• Assigned task: Below are the records. Retype exactly the lines between the lines holding "r2SCAN+rVV10 run on C14H20CoCuN4O12" and "r2SCAN+rVV10 run on C14H4S12", inclusive.

• Study material:
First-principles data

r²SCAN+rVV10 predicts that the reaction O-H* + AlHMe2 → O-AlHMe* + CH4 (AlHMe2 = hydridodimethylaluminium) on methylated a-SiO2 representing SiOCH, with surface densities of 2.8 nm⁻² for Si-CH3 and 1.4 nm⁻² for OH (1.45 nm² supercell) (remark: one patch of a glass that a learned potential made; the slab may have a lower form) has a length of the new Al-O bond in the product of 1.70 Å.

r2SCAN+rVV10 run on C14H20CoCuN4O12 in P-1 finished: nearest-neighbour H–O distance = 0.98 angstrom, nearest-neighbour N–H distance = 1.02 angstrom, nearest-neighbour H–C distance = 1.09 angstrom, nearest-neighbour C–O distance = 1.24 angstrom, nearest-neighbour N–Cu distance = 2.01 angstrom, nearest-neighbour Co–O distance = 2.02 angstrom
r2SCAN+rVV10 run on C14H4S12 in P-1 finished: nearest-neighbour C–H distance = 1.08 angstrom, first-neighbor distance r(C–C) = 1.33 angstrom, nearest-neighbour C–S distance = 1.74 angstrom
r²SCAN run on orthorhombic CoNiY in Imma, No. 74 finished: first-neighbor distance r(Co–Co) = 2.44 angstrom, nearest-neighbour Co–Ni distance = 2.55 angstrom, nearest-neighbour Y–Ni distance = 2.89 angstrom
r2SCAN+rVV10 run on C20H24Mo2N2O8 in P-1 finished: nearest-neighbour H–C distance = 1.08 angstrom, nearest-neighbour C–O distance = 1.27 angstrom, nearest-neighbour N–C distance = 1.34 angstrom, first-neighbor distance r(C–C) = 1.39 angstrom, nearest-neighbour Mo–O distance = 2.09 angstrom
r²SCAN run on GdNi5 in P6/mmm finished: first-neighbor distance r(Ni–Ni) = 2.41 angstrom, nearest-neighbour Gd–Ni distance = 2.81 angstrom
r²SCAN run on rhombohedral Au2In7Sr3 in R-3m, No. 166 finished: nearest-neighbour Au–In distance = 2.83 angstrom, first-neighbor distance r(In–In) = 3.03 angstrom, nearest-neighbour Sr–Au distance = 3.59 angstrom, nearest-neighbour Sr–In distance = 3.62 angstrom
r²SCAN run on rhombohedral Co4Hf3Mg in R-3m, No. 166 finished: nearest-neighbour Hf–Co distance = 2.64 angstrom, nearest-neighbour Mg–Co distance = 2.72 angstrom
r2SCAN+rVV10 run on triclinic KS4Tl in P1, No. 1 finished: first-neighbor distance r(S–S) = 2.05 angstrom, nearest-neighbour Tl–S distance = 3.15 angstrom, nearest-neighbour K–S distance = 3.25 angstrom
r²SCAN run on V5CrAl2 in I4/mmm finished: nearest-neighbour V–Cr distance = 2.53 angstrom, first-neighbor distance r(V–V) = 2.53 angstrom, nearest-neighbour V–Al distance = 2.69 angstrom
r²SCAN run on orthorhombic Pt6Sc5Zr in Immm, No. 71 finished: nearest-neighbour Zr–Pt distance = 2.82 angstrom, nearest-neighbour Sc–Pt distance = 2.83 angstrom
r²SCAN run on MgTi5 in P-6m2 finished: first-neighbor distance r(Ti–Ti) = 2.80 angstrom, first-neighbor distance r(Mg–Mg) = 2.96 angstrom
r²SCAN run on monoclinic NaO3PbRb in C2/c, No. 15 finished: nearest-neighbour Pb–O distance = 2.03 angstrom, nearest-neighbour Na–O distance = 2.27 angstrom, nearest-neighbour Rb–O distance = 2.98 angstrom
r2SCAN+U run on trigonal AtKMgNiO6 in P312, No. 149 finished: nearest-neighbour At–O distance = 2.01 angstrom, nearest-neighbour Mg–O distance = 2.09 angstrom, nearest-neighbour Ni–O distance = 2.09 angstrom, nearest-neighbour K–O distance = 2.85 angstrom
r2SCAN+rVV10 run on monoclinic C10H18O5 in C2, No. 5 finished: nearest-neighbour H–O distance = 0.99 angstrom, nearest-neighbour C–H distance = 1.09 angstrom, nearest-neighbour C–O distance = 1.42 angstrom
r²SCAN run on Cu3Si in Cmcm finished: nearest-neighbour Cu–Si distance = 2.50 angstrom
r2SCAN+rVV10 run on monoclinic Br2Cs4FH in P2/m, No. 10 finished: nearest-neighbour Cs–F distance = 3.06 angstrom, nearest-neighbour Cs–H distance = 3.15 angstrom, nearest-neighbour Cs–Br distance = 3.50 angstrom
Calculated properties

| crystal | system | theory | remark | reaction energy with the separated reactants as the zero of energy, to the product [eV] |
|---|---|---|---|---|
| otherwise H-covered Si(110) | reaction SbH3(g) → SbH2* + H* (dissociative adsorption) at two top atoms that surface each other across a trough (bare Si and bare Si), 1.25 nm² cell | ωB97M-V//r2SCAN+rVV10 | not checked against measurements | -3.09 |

• Result of the exercise:
r2SCAN+rVV10 run on C14H20CoCuN4O12 in P-1 finished: nearest-neighbour H–O distance = 0.98 angstrom, nearest-neighbour N–H distance = 1.02 angstrom, nearest-neighbour H–C distance = 1.09 angstrom, nearest-neighbour C–O distance = 1.24 angstrom, nearest-neighbour N–Cu distance = 2.01 angstrom, nearest-neighbour Co–O distance = 2.02 angstrom
r2SCAN+rVV10 run on C14H4S12 in P-1 finished: nearest-neighbour C–H distance = 1.08 angstrom, first-neighbor distance r(C–C) = 1.33 angstrom, nearest-neighbour C–S distance = 1.74 angstrom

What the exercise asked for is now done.